EXERCISE DIRECTIONS
Every line from the one containing "triclinic manganese aluminum" to the one containing "Sn2SiGe3 (space group" in the records below, both included, must be set down exactly, and no other line.

*** AVAILABLE RECORDS ***

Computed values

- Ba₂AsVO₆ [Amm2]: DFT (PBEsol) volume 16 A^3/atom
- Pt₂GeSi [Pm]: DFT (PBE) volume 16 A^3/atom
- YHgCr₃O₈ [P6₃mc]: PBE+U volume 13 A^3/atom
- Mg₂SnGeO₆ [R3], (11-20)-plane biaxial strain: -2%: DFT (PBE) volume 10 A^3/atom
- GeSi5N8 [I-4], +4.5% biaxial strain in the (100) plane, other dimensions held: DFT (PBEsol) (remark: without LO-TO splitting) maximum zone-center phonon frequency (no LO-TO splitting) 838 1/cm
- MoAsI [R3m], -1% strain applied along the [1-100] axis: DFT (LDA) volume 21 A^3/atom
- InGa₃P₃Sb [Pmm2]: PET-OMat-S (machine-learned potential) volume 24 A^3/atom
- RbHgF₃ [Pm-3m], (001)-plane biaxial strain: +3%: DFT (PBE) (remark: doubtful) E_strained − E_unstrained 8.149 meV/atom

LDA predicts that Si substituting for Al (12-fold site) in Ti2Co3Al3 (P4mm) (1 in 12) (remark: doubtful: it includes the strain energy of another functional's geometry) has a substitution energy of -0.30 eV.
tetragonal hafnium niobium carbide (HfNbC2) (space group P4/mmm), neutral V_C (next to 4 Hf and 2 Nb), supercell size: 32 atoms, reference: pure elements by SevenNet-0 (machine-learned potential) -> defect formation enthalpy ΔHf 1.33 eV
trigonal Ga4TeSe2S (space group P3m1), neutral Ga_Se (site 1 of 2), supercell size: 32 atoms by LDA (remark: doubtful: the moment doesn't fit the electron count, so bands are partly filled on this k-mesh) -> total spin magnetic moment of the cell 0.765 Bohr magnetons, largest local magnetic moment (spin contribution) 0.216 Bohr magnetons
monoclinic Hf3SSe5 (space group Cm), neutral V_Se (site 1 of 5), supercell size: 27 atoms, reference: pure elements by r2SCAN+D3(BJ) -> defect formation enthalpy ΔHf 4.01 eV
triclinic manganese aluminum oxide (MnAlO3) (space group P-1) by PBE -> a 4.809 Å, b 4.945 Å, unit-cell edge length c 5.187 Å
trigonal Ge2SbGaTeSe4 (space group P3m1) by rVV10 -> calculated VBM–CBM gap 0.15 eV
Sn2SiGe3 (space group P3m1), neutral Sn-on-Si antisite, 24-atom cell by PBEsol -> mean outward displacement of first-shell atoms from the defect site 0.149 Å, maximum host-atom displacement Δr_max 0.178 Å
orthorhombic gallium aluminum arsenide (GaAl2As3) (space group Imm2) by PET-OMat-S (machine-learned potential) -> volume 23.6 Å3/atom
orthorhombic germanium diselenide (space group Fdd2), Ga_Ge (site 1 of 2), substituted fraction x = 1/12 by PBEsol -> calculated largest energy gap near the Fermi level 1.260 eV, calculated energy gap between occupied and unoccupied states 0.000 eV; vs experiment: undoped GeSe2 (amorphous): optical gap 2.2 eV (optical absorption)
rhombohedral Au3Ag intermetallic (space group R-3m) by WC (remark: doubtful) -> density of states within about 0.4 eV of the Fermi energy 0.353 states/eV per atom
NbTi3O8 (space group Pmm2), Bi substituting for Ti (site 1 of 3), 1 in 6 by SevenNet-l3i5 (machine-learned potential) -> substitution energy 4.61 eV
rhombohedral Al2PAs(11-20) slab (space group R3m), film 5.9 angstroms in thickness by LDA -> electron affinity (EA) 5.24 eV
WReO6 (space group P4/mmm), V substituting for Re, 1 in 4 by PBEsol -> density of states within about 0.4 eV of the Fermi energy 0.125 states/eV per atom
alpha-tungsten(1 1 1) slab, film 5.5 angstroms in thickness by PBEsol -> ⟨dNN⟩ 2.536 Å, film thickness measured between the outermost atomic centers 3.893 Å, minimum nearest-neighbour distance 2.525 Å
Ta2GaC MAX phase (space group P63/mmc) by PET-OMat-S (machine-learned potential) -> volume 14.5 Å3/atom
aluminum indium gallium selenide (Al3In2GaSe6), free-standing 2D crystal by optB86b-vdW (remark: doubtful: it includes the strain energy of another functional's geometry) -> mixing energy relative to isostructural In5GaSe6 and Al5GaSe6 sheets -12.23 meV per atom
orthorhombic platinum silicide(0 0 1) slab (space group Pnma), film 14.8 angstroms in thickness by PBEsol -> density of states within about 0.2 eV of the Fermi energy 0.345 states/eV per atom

*** End of AVAILABLE RECORDS ***

ANSWER BELOW
triclinic manganese aluminum oxide (MnAlO3) (space group P-1) by PBE -> a 4.809 Å, b 4.945 Å, unit-cell edge length c 5.187 Å
trigonal Ge2SbGaTeSe4 (space group P3m1) by rVV10 -> calculated VBM–CBM gap 0.15 eV
Sn2SiGe3 (space group P3m1), neutral Sn-on-Si antisite, 24-atom cell by PBEsol -> mean outward displacement of first-shell atoms from the defect site 0.149 Å, maximum host-atom displacement Δr_max 0.178 Å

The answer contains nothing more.